EXERCISE PROMPT: Copy each line of the records that holds the string "incompressibility".

Stored data:
At the ML-DFT (PBEsol) level, SiIrGe (P63/mmc) shows a room-temperature resistivity of 24.2 μΩ-cm.

At the ML-r²SCAN+rVV10 level, amorphous Si54Ta24Na22 oxide (remark: a learned potential made the glass) shows a formation energy of -2.88 eV/atom.

At the ML-HSE06+D3 level, CAsSe (Pnna) shows a predicted band gap Eg of 2.21 eV.

According to ML-DFT (r2SCAN), Ni25Ge3Sb5As2 (Pmn2_1) has a G-modulus of 59 GPa.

# Estimates from a network trained on simulations for possibly hypothetical materials

A (01-12) slab of Sr9Ca17PbO27 in R3m, rhombohedral was studied in ML-RPBE, where its RPBE-calculated nitrogen adsorption energy ΔE_N* equals 2.0 eV. The (01-12) surface of LiRhO2 in R-3m was studied in ML-RPBE, where its RPBE-calculated carbon adsorption energy ΔE_C* equals 2.8 eV. A (001) slab of ZrSn2Ge2 in I4/mmm, tetragonal was studied in ML-RPBE, where its RPBE-calculated nitrogen adsorption energy ΔE_N* equals 0.7 eV. A (011) slab of RhSn in Pnma, orthorhombic was studied in an ML model of the study of adsorption in HSE06+D4 (starting from r2SCAN's structures), where its ΔE_ads(CO) at the HSE06-D4 level equals -1.7 eV. Within ML-RPBE, the (111) surface of Au2ZnAl in P21 is found to have a RPBE-calculated oxygen adsorption energy ΔE_O* of -0.6 eV. The (100) surface of Cu2Au5Zn2 in C2/m was studied in ML-RPBE, where its RPBE-calculated oxygen adsorption energy ΔE_O* equals 1.6 eV. Within ML-RPBE, the (100) surface of SrZr2Fe3Ni4Pt3 in I4/mcm is found to have an E_ads of OOH (RPBE) of 1.9 eV. A (110) slab of NaLiTa4Te3 in Cmcm, orthorhombic was studied in ML-DFT-r2SCAN, where its r²SCAN adsorption energy of H equals 0.0 eV.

A fitted model's guesses for materials that may not exist (not simulated directly).

[ML-DFT-PBEsol] iridium oxide (Ir9O) in P2_1/m: incompressibility = 336 GPa
[ML-r²SCAN+rVV10] Sn3Sb2O in I4/mmm: incompressibility = 58 GPa
[ML-r²SCAN+rVV10] NbIrBe2 in Fm-3m: incompressibility = 219 GPa
[ML-DFT (r2SCAN)] AsTeO4Br in P-3c1: incompressibility = 28 GPa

Hg3O2Cl2 in P21/c; ML-r2SCANh; electronic permittivity 4.97
LaRbGeSe4 in P2_1; ML-r2SCAN and r2SCAN+rVV10; electronic permittivity 5.20
Ge3SiS8 in P-4m2; ML-r²SCAN; electronic permittivity 5.60
HfGe2O6 in C2/c; ML-r²SCAN; electronic permittivity 3.24
Au2Al2Se3S in Pnnm; ML-HSE06; electronic permittivity 6.12
GaZn3AgS5 in P1; ML-HSE06; electronic permittivity 5.42
IrTlSr3O6 in R-3c; ML-r²SCAN; electronic permittivity 6.04
Ba2Ta2O7 in C2/c; ML-r²SCAN; electronic permittivity by r2SCAN 3.32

KPt₃Al₅ (Cmcm), (010) surface plane
functional: ML-DFT (PBEsol)
surface energy: 0.65 J/m2

InAu₆Ag (P4/mmm)
functional: ML-DFT (r2SCAN)
shear modulus: 17.8 GPa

# Properties predicted by machine learning for materials that may not exist (not simulated directly)

We ran ML-PBEsol+U on K2Ba3Pu2HfO11 (space group C2, No. 5) and found that its high-frequency relative permittivity is 4.70.
We ran ML-r2SCAN+rVV10 with HSE06 band edges on an In4Se3 (010)/SrSiO3 (100) stack, coincidence cell 2 and found that its VBM of In4Se3 relative to SrSiO3 is 3.49 eV.
When the Ta-Al-Ni-Mo compound Ta4Al2NiMo2 (space group Pmm2, No. 25) is calculated with ML-r2SCAN, the unscreened plasma frequency is 3.11 eV.
When GaAs0.25P0.75/In0.25Al0.75P on GaAs(001) is calculated with ML-HSE06 with spin–orbit coupling (remark: this method failed a lab check), the CBM of In0.25Al0.75P relative to GaAs0.25P0.75 is -0.22 eV.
At the ML-r2SCAN level, Nd₇Gd₇H₂₀C₁₄O₂₆(001) surface (space group Pnma) shows a surface energy γ of 0.6 J m⁻².
According to ML-HSE06, SnSiS₄ (space group I222) has a heat of formation of -0.5 eV/atom.
At the ML-r²SCAN+rVV10 level, PdCs₂H₄(101) surface (space group P4₂/mnm) (from the bulk band edges) shows a valence band maximum below the vacuum level of 4.2 eV.
According to ML-r²SCAN+rVV10, amorphous As–Sb–Se (24 at.% As, 39 at.% Sb and 37 at.% Se) (remark: a learned potential made the glass) has a formation energy per atom (E_form) of 0.0 eV/atom.
According to ML-r2SCAN, amorphous Ge–Si–Sb–Se (32 at.% Ge, 52 at.% Si, 5 at.% Sb and 11 at.% Se) (remark: a learned potential made the glass) has a static dielectric constant of 17.
According to ML-r²SCAN+rVV10, Sn₂CuTeS₃ (space group R-3m) (remark: without LO-TO splitting) has a highest phonon wavenumber at q = 0 (without LO–TO splitting) of 308 cm^-1.
According to ML-r²SCAN+rVV10 with HSE06 band edges, Ti₃Al(0001) [P6₃/mmc]/Al₄C₃(0001) [R-3m] (remark: this method failed a lab check) has a Schottky barrier to the conduction band of 0.6 eV.
According to ML-HSE06, CaNi(SO4)2 (space group C2/m) has a high-frequency dielectric constant ε∞ of 2.7.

# ML estimates for materials that may not exist (not calculations)

We ran ML-r2SCAN meta-GGA on rhombohedral NaAsF₆ (R3̄) and found that its vibrational contribution to the free energy at 1000 K is -273 meV per atom.
We ran ML-r2SCAN+rVV10 on orthorhombic CuCrO₄ (Imma) and found that its hole density-of-states effective mass is 5.3 m0.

Within an ML model of the study of adsorption in HSE06 (starting from r2SCAN's structures), the SrPd2Ge2 (001) surface (I4/mmm, tetragonal) is found to have an adsorption energy of S by HSE06 of -1.9 eV. amorphous Hf40Ge40Mo20 oxynitride with 47% N was studied in ML-r2SCAN+rVV10 (remark: a learned potential made the glass), where its Young's modulus equals 130 GPa. Within ML-HSE06+SOC, In0.4375Al0.4375Ga0.125As/ZnSe on InP(001) (remark: this method failed a lab check) is found to have a hole barrier from the first layer into the second of 0.5 eV. the junction between In0.75Al0.1875Ga0.0625As0.75Sb0.25 and InxGa1−xAs (x = 0.3125) on GaP(001) was studied in ML-HSE06+SOC (remark: this method failed a lab check), where its hole barrier from the first layer into the second equals 0.4 eV. SrInSiN3 (Cc, monoclinic) was studied in ML-r2SCAN, where its shear modulus equals 69 GPa. Within ML-HSE06+SOC, the junction between ZnxCd1−xSe (x = 0.1875) and InP on In0.375Ga0.625As(001) (remark: this method failed a lab check) is found to have a hole barrier from the first layer into the second of -0.3 eV. Within ML-r2SCAN+rVV10, Ga3AsSe3 (R3m, rhombohedral) is found to have a bulk modulus of 52 GPa. Within ML-r2SCAN with HSE06's shift, amorphous 79.5SiO2·17.5Al2O3·3La2O3 (remark: a learned potential made the glass; this method failed a lab check) is found to have a predicted Tauc gap of 6.7 eV. Within ML-r2SCAN+rVV10, the MgSb2Se2S2 (01-15) surface (R-3m, rhombohedral) is found to have a surface energy of 0.4 J/m². amorphous Ga3As26Se40S31 was studied in ML-HSE06 (remark: a learned potential made the glass), where its predicted gap without tail states equals 2.3 eV. Within ML-r2SCAN+rVV10, bilayer YI3 (remark: this method failed a lab check) is found to have a work of separation of 0.17 J/m². Within ML-HSE06, BiNb6Cl18 (R-3, rhombohedral) is found to have an electronic permittivity of 5.4. Dilute-limit Cu incorporation in Al (aluminum) (P6_3/mmc, hexagonal) was studied in ML-r2SCAN, where its heat of solution from its element equals 0.0 eV. the BaCdSiTeO6 (31-1) surface (Cc, monoclinic) was studied in ML-r2SCAN+rVV10, where its ionization potential equals 5.8 eV. ordered ZrGa0.75Al0.25 (Pmm2, orthorhombic) was studied in ML-r2SCAN, where its formation energy equals -0.7 eV per atom. The (100) surface of MgZrRhIn (F-43m) was studied in ML-r2SCAN, where its adsorption energy of F by r2SCAN equals -2.4 eV.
- hafnium pyroarsenate (HfAs2O7) (P-1, No. 2): ML-B3LYP density ρ 4.7 g cm⁻³
- Ni3PtGa4 (R3, No. 146): ML-DFT-r2SCAN interband ε2 at 3 eV 15
- NaPrSnSe3 (P3m1, No. 156): ML-r²SCAN+rVV10 energy distance from the lowest conduction band to the next 0.6 eV
- Cu2InAlSe4 (I-4, No. 82): ML-DFT-r2SCAN Fröhlich coupling constant α for holes 0.5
orthorhombic W2Ir2LiC (Cmcm, no. 63) by ML-r²SCAN => plasma frequency ωp 4.44 eV
a-Co92Sn8 by ML-r²SCAN (remark: a learned potential made the glass; the modulus is about 15% above a fully relaxed glass's) => tensile modulus 141 GPa
tetragonal NbGaCa2O6 (I4/m, no. 87) by ML-r²SCAN+U => optical dielectric constant 4.40
monoclinic HfSnP2O8 (C2/m, no. 12) by ML-r²SCAN => electron effective mass m* 1.58 m_e
silicon tantalum oxynitride glass (Ta/(Si+Ta) = 0.22, N/(N+O) = 0.4) by an ML model of a learned potential => density 3.94 g/cc
rhombohedral GeSbP3O12 (R-3, no. 148) by ML-r²SCAN => electron effective mass m* 0.75 m_e
monoclinic ThHfO4 (C2/c, no. 15) by ML-B3LYP => optical dielectric constant 4.25
Al3CaB5 (Cmcm) by ML-r²SCAN => electrical resistivity at 300 K 12.7 μΩ cm
monolayer GaSe on Ta(111) by ML-r²SCAN+rVV10 with HSE06 band edges (remark: this method failed a lab check) => barrier height ΦBn 1.78 eV
orthorhombic Zn2Y2Se5 (C222_1, no. 20) by ML-r²SCAN+rVV10 (remark: without LO-TO splitting) => highest phonon wavenumber at q = 0 (without LO–TO splitting) 259 cm⁻¹
rhombohedral TaAs6O12 (R-3, no. 148) by ML-r²SCAN => incompressibility 20.0 GPa
cubic Co2Ta4C (Fd-3m, no. 227) by ML-r²SCAN => incompressibility 250 GPa
trigonal Sb4As2Se3S6 (P-3m1, no. 164), temperature: 300 by ML-r²SCAN+rVV10 => lattice contribution to the thermal conductivity at 300 K (directional average, single isotope per element, r2SCAN + BTE) 1.32 W m⁻¹ K⁻¹
tetragonal Ga2LaSi2 (I4/mmm, no. 139), Ga hopping between interstitial positions, path: the easiest by ML-r²SCAN on a learned potential's paths => diffusion energy barrier 0.29 eV
monoclinic Ga7AlN8 (Cm, no. 8), V_N by ML-HSE06 (remark: further charges may be stable) => (0/+) defect level above the top of the valence band 3.14 eV
tetragonal Ti4Sr3ZnO12 (P4/mmm, no. 123) by ML-DD-r²SCANH with spin-orbit coupling => predicted band gap 3.71 eV
rhombohedral Pb3LiK3O8 (R-3m, no. 166), absolute temperature 300 K by ML-r²SCAN+U => isotopically pure κph 2.61 W m⁻¹ K⁻¹
RuAl(110)/rock salt-structured MgO(001) interface by ML-r²SCAN+rVV10 with HSE06 band edges => barrier height ΦBn 3.46 eV
non-crystalline Hf0.45Zr0.28B0.22Te0.05O1.59N0.2 by ML-r²SCAN+rVV10 (remark: a learned potential made the glass) => tensile modulus 124 GPa
orthorhombic NbB(010)/rhombohedral Al2O3(0001) stack by ML-r²SCAN+rVV10 with HSE06 band edges (remark: this method failed a lab check) => barrier height ΦBn 3.41 eV
rhombohedral Ba2NF(10-14) grown on cubic ZnGa2O4(100) by ML-r²SCAN+rVV10 with HSE06 band edges => valence band offset (film relative to the substrate) 3.26 eV
orthorhombic Fe4LaGe2 (Pnnm, no. 58), (110) face by ML-RPBE => hydrogen adsorption energy calculated with the RPBE functional -0.54 eV
orthorhombic AgNiGa2CaF11 (Pmm2, no. 25) by ML-r²SCAN+U (remark: without LO-TO splitting) => highest phonon wavenumber at q = 0 (without LO–TO splitting) 596 cm⁻¹
tetragonal SnSr2O4 (I4/mmm, no. 139) by ML-r²SCAN => electron effective mass m* 0.38 m_e
trigonal SrNa2O2 (P-3m1, no. 164) by ML-r²SCAN => optical dielectric constant 3.07
monoclinic IrPbF7 (P2_1/m, no. 11), (010) face by ML-r²SCAN => IP 8.11 eV
Ba2YSbO6 (P21/c), neutral Sb vacancy, Sb-rich by ML-r²SCAN => formation energy 12.14 eV
triclinic MnAlBMoO7 (P-1, no. 2) by ML-r²SCAN+U => modulus of rigidity 84 GPa
non-crystalline HfO2-SiO2 (molar ratio 57:43) by ML-r²SCAN+rVV10 (remark: a learned potential made the glass) => E_form -3.36 eV/atom
BePI (P63/mmc), (10-12) surface by ML-r²SCAN => surface energy γ 0.17 J m-2
orthorhombic Sc2GeSe (Fmmm, no. 69), V_Sc^0, scandium chemical potential at its upper limit by ML-r²SCAN => formation energy 3.52 eV
Na/Cd2SeTe(110) stack by ML-r²SCAN => interfacial energy σ -2.61 J m-2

Estimates, from a fitted model

The standard ML-estimated thermal conductivity of BaCsF₃ is 2.2 W/m·K.
The standard ML-estimated band gap E_g of K2Ce2Sb2Se9 (C2/m) is 1.68 eV.
The standard ML-estimated average volume per atom of Ti4PO8 is 11.6 Å³.
The standard ML-estimated band gap E_g of Sr(OK)2 (Pnma) is 4.02 eV.
The standard ML-estimated linear thermal expansion coefficient of Mn₀.₀₅Cd₀.₉₅F₂ is 14.0 10⁻⁶/K.
The standard ML-estimated band gap E_g of Tl₆Cs₁₁Br₂₉ is 2.28 eV.
The standard ML-estimated band gap E_g of CuGa₀.₁₂In₀.₈₈Se₂ is 0.66 eV.
The standard ML-estimated highest zone-center phonon frequency of Ni₃Cs₂ is 426 wavenumbers.
The standard ML-estimated index of refraction of NdGa3Au4O12 is 2.32.
The standard ML-estimated ΔH_f of Ga₃Ce₂As₅ is -0.85 eV/atom.
The standard ML-estimated thermal conductivity of InFe₂Ho is 9 W/m·K.
The standard ML-estimated shear modulus μ of Zn0.74Fe0.18Mg0.08Al1.69Y0.3O4 is 114 GPa.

Ag3ScSiO5 (P2/c) | ML-r²SCAN | cohesive energy of the solid: 5.08 eV/atom
magnesium germanium nitride (I-42d) | ML-r²SCAN | cohesive energy of the solid: 4.45 eV/atom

TASK RESULT:
[ML-DFT-PBEsol] iridium oxide (Ir9O) in P2_1/m: incompressibility = 336 GPa
[ML-r²SCAN+rVV10] Sn3Sb2O in I4/mmm: incompressibility = 58 GPa
[ML-r²SCAN+rVV10] NbIrBe2 in Fm-3m: incompressibility = 219 GPa
[ML-DFT (r2SCAN)] AsTeO4Br in P-3c1: incompressibility = 28 GPa
rhombohedral TaAs6O12 (R-3, no. 148) by ML-r²SCAN => incompressibility 20.0 GPa
cubic Co2Ta4C (Fd-3m, no. 227) by ML-r²SCAN => incompressibility 250 GPa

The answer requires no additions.